Task directions → Copy out exactly each line from the line with "analysis 0.406 electrons" through the last line of the material below.

Extracted information →
——

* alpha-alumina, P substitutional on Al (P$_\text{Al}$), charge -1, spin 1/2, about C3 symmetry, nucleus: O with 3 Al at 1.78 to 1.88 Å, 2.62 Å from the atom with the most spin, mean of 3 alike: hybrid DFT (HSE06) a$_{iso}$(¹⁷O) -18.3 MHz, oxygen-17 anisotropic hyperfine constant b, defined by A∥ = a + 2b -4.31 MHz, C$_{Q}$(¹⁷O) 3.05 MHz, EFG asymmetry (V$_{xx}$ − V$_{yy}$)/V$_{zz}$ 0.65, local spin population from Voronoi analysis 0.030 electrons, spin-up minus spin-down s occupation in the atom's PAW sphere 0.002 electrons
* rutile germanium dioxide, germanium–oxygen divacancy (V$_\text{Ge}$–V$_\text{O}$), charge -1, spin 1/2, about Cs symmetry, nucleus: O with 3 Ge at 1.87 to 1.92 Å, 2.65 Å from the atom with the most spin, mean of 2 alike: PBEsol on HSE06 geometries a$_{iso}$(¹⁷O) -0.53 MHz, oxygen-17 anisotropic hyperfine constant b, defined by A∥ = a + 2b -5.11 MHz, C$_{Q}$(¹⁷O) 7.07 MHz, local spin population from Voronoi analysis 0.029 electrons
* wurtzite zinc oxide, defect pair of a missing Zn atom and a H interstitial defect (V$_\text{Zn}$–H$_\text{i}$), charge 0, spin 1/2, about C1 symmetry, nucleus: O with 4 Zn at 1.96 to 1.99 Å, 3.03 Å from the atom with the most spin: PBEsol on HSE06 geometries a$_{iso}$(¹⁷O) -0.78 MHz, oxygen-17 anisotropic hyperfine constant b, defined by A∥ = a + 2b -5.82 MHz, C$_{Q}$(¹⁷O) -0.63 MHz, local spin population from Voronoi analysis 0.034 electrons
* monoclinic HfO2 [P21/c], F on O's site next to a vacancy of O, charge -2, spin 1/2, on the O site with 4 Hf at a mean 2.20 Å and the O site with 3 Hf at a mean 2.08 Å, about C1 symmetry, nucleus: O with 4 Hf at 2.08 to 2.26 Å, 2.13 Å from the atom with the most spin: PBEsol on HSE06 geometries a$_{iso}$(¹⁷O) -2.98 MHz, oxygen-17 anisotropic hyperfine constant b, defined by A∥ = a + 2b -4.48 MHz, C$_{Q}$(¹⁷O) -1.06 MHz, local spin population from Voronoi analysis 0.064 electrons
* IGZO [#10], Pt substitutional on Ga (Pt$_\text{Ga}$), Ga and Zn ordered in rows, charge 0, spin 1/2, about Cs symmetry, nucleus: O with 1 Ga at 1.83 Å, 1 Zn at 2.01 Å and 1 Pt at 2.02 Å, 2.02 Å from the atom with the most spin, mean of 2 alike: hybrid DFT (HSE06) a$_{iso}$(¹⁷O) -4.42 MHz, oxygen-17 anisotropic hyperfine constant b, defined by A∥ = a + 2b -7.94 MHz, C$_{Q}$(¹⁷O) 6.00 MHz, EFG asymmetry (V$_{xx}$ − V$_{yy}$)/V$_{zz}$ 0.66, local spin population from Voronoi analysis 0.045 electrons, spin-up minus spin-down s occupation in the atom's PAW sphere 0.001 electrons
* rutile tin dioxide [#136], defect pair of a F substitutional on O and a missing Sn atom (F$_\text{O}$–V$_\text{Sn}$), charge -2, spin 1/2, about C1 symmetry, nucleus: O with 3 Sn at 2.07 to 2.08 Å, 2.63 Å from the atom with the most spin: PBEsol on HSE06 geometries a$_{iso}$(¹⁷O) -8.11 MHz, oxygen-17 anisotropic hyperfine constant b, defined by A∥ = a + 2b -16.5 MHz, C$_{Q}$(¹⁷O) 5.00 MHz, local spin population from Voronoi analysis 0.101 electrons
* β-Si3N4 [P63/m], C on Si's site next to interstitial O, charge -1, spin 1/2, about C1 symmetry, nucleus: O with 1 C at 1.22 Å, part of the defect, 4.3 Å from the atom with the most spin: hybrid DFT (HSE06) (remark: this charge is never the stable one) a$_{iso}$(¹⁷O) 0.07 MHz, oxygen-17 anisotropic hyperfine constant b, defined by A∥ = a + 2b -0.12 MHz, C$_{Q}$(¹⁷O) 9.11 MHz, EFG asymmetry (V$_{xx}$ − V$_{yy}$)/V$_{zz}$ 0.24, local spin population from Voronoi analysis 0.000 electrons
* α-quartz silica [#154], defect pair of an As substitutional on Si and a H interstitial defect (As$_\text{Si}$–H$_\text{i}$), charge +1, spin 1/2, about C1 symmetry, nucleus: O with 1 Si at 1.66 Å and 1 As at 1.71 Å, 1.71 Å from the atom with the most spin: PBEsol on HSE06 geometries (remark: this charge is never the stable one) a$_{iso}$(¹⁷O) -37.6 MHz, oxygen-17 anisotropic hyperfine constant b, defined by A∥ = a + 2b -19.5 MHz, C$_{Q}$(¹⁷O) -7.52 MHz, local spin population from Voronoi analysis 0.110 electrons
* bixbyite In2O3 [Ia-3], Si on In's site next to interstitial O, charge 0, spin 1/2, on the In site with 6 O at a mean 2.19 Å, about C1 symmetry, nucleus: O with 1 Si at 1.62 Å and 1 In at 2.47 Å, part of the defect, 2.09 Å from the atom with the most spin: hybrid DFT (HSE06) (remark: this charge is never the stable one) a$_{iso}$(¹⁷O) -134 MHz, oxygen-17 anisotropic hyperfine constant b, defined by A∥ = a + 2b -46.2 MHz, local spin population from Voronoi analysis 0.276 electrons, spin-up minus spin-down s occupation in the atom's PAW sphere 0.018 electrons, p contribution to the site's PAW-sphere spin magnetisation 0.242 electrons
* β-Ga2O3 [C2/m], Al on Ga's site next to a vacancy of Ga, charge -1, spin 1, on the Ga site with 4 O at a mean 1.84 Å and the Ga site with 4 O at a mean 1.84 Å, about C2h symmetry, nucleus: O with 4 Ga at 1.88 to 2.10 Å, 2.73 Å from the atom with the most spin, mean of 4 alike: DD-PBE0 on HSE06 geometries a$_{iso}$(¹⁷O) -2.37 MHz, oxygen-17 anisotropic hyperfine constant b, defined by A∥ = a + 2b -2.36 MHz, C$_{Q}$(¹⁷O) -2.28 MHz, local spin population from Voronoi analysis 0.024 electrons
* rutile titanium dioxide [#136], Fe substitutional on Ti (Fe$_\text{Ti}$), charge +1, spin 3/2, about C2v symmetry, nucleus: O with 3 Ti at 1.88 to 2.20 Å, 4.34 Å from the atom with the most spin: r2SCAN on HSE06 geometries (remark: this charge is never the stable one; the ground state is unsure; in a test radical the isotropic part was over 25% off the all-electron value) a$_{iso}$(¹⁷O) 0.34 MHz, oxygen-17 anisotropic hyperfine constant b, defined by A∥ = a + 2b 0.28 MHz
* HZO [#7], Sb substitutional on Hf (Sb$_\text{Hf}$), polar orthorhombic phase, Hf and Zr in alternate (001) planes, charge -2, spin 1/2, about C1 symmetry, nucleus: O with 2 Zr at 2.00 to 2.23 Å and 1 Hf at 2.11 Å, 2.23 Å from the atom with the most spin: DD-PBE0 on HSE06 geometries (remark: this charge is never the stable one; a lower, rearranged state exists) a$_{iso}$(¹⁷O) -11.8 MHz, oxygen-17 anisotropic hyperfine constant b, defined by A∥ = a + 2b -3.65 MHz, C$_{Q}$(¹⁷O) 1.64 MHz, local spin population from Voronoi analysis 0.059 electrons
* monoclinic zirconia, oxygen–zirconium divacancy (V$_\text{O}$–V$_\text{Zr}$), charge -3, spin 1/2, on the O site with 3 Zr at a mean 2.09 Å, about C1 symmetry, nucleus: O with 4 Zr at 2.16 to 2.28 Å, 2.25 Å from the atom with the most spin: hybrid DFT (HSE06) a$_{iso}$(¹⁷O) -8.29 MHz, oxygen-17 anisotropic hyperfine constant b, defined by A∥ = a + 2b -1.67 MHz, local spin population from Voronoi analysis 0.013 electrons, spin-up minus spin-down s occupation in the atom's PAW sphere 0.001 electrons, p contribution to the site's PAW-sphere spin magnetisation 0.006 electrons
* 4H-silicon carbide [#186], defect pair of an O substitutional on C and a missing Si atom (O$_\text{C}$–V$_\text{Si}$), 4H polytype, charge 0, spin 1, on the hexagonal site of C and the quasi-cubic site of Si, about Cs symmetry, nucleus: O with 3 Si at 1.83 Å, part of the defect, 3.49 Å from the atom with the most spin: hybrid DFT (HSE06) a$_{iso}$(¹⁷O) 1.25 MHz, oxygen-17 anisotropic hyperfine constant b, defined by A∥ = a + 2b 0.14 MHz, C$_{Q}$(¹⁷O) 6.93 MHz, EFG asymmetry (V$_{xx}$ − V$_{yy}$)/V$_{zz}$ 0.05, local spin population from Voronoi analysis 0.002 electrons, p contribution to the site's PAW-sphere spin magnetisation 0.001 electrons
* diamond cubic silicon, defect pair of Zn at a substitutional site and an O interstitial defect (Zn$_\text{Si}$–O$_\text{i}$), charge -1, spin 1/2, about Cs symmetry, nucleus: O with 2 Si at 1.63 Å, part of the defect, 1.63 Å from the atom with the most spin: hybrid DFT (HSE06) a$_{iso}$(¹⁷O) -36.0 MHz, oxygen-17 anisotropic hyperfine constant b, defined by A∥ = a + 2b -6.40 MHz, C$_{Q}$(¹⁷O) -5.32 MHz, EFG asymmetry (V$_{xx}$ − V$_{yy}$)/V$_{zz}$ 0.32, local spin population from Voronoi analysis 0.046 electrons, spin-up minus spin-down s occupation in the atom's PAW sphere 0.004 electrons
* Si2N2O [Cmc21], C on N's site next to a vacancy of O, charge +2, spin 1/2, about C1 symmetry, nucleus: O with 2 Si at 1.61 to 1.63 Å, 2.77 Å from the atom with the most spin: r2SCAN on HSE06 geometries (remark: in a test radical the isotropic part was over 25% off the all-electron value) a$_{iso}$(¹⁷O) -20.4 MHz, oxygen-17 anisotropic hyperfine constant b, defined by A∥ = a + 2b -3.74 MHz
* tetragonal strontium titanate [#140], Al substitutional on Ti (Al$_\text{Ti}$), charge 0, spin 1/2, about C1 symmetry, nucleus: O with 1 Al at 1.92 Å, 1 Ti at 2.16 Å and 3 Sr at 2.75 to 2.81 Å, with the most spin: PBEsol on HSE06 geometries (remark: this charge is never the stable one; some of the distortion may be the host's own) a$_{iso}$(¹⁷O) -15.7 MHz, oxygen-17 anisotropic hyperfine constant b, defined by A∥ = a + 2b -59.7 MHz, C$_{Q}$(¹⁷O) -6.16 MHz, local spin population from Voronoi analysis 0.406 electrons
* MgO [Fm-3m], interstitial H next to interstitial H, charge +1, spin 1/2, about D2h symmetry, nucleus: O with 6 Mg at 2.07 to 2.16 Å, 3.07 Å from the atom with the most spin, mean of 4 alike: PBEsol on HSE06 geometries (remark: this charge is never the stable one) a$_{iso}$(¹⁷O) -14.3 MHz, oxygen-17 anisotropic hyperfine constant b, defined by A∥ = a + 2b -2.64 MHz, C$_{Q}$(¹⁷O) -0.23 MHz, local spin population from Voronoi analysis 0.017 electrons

——

Task answer →
* tetragonal strontium titanate [#140], Al substitutional on Ti (Al$_\text{Ti}$), charge 0, spin 1/2, about C1 symmetry, nucleus: O with 1 Al at 1.92 Å, 1 Ti at 2.16 Å and 3 Sr at 2.75 to 2.81 Å, with the most spin: PBEsol on HSE06 geometries (remark: this charge is never the stable one; some of the distortion may be the host's own) a$_{iso}$(¹⁷O) -15.7 MHz, oxygen-17 anisotropic hyperfine constant b, defined by A∥ = a + 2b -59.7 MHz, C$_{Q}$(¹⁷O) -6.16 MHz, local spin population from Voronoi analysis 0.406 electrons
* MgO [Fm-3m], interstitial H next to interstitial H, charge +1, spin 1/2, about D2h symmetry, nucleus: O with 6 Mg at 2.07 to 2.16 Å, 3.07 Å from the atom with the most spin, mean of 4 alike: PBEsol on HSE06 geometries (remark: this charge is never the stable one) a$_{iso}$(¹⁷O) -14.3 MHz, oxygen-17 anisotropic hyperfine constant b, defined by A∥ = a + 2b -2.64 MHz, C$_{Q}$(¹⁷O) -0.23 MHz, local spin population from Voronoi analysis 0.017 electrons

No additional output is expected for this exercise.